## Required action
Counting only lines of the listing below that hold the word "moment", give the total and nothing else.

## Material supplied
----

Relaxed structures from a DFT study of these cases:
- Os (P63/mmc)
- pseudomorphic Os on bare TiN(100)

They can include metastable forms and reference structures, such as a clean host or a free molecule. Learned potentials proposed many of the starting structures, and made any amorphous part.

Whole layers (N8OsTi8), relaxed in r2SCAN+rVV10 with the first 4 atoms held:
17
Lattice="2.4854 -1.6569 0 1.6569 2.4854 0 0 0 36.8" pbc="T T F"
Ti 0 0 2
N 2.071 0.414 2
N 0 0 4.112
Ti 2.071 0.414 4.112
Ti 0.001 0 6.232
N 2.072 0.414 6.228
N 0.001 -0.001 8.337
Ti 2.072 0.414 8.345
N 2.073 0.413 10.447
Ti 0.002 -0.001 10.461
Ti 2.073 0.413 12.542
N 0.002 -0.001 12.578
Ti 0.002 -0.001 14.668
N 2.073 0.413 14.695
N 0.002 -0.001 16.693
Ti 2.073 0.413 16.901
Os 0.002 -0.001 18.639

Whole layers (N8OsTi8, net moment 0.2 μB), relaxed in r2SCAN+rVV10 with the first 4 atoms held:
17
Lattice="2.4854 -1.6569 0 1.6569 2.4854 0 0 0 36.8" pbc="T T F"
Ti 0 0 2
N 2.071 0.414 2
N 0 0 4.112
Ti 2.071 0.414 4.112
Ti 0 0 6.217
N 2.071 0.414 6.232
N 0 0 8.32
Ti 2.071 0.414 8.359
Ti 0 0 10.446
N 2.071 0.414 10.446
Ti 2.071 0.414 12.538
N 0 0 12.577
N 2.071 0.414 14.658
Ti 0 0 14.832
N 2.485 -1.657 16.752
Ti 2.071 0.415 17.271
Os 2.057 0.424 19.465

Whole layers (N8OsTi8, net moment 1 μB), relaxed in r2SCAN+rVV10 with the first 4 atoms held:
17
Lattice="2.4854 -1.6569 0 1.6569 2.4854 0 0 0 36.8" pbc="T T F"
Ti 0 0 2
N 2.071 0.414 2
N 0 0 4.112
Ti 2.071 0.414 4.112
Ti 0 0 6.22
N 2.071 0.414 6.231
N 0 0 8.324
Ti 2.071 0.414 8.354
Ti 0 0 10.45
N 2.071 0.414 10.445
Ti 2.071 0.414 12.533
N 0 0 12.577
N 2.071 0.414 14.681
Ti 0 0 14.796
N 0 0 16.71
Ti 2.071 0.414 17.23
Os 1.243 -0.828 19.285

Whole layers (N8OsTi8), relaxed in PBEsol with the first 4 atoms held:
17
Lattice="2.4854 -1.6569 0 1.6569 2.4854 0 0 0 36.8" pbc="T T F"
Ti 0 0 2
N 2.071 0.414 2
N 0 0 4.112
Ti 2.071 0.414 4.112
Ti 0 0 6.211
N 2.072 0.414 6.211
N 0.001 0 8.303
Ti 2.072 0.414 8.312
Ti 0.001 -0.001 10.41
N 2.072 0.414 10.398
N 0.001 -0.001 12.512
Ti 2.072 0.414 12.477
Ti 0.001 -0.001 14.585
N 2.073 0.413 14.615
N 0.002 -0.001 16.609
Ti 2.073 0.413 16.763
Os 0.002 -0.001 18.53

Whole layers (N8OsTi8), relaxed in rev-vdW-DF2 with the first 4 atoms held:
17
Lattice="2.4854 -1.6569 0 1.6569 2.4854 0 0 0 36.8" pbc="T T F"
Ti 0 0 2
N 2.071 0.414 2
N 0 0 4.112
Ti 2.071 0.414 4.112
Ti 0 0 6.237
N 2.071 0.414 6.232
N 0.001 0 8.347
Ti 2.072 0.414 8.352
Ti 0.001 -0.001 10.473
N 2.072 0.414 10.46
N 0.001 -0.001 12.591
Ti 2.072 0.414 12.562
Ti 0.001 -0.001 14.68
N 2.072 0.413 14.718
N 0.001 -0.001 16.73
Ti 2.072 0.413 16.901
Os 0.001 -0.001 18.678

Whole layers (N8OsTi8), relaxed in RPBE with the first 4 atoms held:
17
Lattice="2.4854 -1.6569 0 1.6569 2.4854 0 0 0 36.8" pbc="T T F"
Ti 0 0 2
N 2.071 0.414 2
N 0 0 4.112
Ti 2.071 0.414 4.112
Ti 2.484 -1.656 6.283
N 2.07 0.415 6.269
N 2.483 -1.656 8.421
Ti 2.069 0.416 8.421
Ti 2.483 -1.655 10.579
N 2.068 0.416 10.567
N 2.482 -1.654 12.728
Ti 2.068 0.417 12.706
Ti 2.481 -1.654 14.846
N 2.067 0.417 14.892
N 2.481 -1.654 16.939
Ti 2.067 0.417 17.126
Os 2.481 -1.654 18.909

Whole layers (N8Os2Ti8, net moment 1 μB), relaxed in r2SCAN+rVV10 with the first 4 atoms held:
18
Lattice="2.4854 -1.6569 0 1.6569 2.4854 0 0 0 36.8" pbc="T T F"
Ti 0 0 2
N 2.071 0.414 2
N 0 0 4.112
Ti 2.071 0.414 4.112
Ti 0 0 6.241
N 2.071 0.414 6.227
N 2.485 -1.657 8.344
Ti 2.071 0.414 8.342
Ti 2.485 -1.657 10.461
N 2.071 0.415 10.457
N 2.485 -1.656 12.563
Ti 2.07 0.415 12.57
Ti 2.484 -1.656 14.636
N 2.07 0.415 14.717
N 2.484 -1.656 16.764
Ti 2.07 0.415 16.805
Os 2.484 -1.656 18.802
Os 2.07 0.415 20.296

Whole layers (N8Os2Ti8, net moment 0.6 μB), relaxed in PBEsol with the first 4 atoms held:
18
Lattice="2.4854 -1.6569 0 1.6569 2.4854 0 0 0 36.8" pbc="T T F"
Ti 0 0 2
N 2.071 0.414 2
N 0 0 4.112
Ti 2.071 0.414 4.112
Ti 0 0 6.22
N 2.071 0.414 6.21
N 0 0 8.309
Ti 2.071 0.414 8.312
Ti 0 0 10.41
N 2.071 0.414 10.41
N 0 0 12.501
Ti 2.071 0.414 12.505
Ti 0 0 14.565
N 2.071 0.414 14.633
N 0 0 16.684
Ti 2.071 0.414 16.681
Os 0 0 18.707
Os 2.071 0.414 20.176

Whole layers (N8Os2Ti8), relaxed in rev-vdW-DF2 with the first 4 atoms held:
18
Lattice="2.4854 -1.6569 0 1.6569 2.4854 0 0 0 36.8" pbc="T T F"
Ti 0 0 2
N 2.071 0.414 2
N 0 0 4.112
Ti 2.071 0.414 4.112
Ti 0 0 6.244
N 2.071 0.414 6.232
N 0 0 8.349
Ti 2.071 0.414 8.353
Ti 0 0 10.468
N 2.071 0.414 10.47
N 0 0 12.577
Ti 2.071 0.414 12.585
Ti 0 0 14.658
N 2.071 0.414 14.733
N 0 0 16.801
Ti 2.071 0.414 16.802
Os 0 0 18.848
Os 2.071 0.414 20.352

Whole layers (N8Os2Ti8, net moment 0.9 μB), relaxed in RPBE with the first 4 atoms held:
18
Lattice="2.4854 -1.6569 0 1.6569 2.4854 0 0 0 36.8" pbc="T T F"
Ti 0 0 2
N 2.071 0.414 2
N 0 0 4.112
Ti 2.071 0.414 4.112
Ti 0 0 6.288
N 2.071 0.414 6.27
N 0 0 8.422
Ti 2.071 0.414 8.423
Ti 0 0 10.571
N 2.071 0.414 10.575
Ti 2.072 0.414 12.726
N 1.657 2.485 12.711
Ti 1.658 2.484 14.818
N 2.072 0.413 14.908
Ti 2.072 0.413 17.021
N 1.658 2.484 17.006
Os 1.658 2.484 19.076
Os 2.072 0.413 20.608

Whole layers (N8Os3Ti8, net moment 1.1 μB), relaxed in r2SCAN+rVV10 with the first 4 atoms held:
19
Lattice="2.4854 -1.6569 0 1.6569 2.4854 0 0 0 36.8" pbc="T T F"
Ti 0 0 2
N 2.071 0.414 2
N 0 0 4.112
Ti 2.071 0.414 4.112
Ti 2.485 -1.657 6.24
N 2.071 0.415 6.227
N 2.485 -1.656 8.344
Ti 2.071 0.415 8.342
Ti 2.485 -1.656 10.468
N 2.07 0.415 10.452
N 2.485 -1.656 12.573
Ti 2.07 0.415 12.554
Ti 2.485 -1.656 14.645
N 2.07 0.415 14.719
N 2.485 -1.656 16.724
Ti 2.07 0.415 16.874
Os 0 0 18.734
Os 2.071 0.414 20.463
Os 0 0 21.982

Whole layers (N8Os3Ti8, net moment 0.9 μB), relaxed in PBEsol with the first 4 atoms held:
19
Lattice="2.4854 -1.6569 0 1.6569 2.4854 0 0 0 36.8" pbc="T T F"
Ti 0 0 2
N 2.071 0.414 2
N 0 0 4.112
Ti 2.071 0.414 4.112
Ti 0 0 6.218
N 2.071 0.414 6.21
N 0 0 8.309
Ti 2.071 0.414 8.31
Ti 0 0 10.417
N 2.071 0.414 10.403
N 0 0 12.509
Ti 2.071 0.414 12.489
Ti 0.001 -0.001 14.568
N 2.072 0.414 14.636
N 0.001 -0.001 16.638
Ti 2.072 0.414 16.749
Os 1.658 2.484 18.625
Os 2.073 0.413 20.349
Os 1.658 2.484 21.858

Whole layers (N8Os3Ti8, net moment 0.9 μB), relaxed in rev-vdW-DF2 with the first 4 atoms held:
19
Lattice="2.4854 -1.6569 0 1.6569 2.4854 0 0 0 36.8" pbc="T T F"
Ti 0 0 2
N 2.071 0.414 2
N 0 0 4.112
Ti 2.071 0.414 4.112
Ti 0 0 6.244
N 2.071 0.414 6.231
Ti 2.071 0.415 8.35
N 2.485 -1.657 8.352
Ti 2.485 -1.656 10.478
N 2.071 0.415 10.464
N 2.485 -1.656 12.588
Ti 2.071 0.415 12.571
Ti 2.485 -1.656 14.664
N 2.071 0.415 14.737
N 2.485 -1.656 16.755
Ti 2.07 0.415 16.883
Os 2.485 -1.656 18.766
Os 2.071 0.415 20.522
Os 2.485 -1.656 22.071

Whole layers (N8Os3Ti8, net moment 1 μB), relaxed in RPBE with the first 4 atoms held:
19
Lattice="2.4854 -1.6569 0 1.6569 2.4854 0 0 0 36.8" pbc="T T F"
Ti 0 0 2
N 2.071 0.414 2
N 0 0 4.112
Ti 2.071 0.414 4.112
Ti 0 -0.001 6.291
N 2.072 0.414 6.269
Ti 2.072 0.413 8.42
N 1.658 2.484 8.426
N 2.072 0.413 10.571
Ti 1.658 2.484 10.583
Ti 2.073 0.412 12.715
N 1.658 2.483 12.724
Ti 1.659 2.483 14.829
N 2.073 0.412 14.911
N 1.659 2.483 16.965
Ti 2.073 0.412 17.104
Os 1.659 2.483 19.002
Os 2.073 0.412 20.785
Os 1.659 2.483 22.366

----

## Problem solution
9